The required output is all lines below that contain the word "space".
-*-
{"formula": "antiferroelectric sodium cyanide", "observed": "NaCN (cubic, Fm-3m): density = 1.596 g/cm³ (293 K)", "xc": "HSE", "calculated lowest direct bandgap [eV]": 7.09, "ρ [g/cm^3]": 1.67, "E_compound − E_competing phases [meV/atom]": 186}
{"formula": "Y₂PH₃", "sg": "No. 164", "xc": "r²SCANh", "calculated lowest direct bandgap [eV]": 2.08, "ρ [g/cm^3]": 4.43}
{"formula": "iron(II) niobate", "sg": "No. 12", "observed": "FeNb2O6 (columbite, Pbcn): band gap = 2.08 eV (Fe2+ to Nb5+ charge transfer)", "xc": "r²SCAN+U", "calculated lowest direct bandgap [eV]": 1.89}
{"formula": "niobium oxide dichloride", "sg": "No. 12", "xc": "HSE", "calculated lowest direct bandgap [eV]": 1.74}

Calculated properties

* ε-Bi2O3 (space group Pccn): r2SCAN ΔHf -1.3 eV per atom; vs lab value: Bi2O3 (P21/c): formation enthalpy = -573.9 kJ/mol
* IrO6RbTa (space group Imm2, orthorhombic): r2SCAN ΔHf -1.9 eV per atom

DFT results

amorphous In-Ga-Zn oxide (In:Ga:Zn = 1:3:2), Ga atom (bonded to 4 O; 3.14 Å from the defect) at an O vacancy holding two H (charge 0; as two H on metals; the missing O was bonded to 1 In, 1 Ga and 2 Zn; nearest metals Zn at 1.7 Å, Ga at 1.9 Å, Zn at 2.3 Å, In at 2.4 Å and Zn at 3.5 Å) / LAK on r2SCAN geometries (remark: such values missed their lab check; a learned potential made the glass) / ⁷¹Ga C_Q: 17.1 MHz
amorphous ternary oxide containing indium and gallium in a mole ratio of 1 to 5, Ga atom (neighbours O at 1.94, 1.94, 1.98, 1.98 and 2.00 Å; nearest metal Ga at 2.91 Å; 2.5 Å from the defect) at an O vacancy (charge +2; the missing O was bonded to 3 Ga; nearest metals Ga at 2.0 Å, Ga at 2.1 Å, Ga at 2.5 Å, In at 3.0 Å and Ga at 3.3 Å) / LAK on r2SCAN geometries (remark: such values missed their lab check; a learned potential made the glass) / ⁷¹Ga C_Q: 23.7 MHz / asymmetry parameter η of the electric field gradient tensor: 0.04
a-InGaZnO4 (low density, 4.75 g/cc), Ga atom (bonded to 4 O at 1.81 to 1.88 Å), no defects, quench #2 / r²SCAN (remark: such values missed their lab check; a learned potential made the glass) / ⁷¹Ga C_Q: -17.7 MHz / asymmetry parameter η of the electric field gradient tensor: 0.71
amorphous form of Ga2O3, Ga atom (bonded to 5 O; 3.22 Å from the defect) at an O vacancy holding two H (charge +2; as one H on metal and a hydroxyl; the missing O was bonded to 3 Ga; nearest metals Ga at 1.8 Å, Ga at 1.9 Å, Ga at 2.2 Å, Ga at 2.8 Å and Ga at 2.9 Å) / HSE06 on r2SCAN geometries (remark: such values missed their lab check; a learned potential made the glass) / ⁷¹Ga C_Q: -8.3 MHz
amorphous ternary oxide containing indium and gallium in a mole ratio of 3 to 1, Ga atom (bonded to 4 O; 3.73 Å from the defect) at an O vacancy (charge +2; the missing O was bonded to 2 In and 1 Ga; nearest metals In at 2.5 Å, In at 2.6 Å, Ga at 2.9 Å, Ga at 3.1 Å and In at 3.5 Å) / HSE06 on r2SCAN geometries (remark: such values missed their lab check; a learned potential made the glass; the sign means little, as η is near 1) / ⁷¹Ga C_Q: -7.5 MHz
amorphous In-Ga-Zn oxide (In:Ga:Zn = 3:1:1), Ga atom (bonded to 5 O at 1.84 to 2.20 Å), defect-free, quenched sample 2 / LAK on r2SCAN geometries (remark: such values missed their lab check; a learned potential made the glass) / ⁷¹Ga C_Q: 13.6 MHz
non-crystalline In–Ga–Zn oxide with [In]:[Ga]:[Zn] = 1:2:1, Ga atom (bonded to 4 O; 3.18 Å from the defect) at an O vacancy holding two H (charge +2; as one H on metal and a hydroxyl; the missing O was bonded to 2 In, 1 Ga and 1 Zn; nearest metals Zn at 2.0 Å, Ga at 2.1 Å, In at 2.5 Å, In at 2.9 Å and Ga at 3.2 Å) / HSE06 on r2SCAN geometries (remark: such values missed their lab check; a learned potential made the glass) / ⁷¹Ga C_Q: 15.1 MHz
-*-
§ Solution:
* ε-Bi2O3 (space group Pccn): r2SCAN ΔHf -1.3 eV per atom; vs lab value: Bi2O3 (P21/c): formation enthalpy = -573.9 kJ/mol
* IrO6RbTa (space group Imm2, orthorhombic): r2SCAN ΔHf -1.9 eV per atom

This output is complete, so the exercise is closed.